_Exercise objective_
Needed from the data below: every line from the one with "r2SCAN meta-GGA gives" up to and including the one with "GGA-PBEsol predicts that Al1", repeated exactly and with nothing else.
___ Data listing ___
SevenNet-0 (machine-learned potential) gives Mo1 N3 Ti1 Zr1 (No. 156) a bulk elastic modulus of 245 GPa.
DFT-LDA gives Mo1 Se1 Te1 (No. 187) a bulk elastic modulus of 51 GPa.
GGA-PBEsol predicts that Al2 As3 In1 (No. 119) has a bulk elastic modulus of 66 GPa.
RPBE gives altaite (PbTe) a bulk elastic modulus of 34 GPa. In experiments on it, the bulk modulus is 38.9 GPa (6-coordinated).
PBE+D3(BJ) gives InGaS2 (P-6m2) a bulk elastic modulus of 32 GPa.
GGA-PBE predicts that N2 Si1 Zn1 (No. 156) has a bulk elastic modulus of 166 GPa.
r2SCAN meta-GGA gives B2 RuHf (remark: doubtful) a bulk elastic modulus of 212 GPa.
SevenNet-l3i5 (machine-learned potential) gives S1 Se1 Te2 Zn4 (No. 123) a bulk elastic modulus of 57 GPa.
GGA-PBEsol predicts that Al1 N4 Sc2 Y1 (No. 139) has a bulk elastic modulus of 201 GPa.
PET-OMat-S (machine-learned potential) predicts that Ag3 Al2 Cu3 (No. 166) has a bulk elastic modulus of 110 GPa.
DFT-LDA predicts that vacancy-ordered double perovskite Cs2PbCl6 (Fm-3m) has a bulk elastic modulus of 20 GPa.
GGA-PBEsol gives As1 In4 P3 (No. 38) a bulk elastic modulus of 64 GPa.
___
___ Data listing ___
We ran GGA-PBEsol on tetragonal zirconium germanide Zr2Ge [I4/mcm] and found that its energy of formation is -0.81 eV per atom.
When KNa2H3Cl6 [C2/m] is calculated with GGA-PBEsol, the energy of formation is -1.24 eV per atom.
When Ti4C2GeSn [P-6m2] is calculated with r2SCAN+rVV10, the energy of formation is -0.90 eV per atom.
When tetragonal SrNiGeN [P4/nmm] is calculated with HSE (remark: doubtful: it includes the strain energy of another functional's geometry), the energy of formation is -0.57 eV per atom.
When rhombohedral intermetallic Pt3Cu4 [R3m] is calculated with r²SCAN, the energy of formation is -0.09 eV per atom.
___
_Exercise output_
r2SCAN meta-GGA gives B2 RuHf (remark: doubtful) a bulk elastic modulus of 212 GPa.
SevenNet-l3i5 (machine-learned potential) gives S1 Se1 Te2 Zn4 (No. 123) a bulk elastic modulus of 57 GPa.
GGA-PBEsol predicts that Al1 N4 Sc2 Y1 (No. 139) has a bulk elastic modulus of 201 GPa.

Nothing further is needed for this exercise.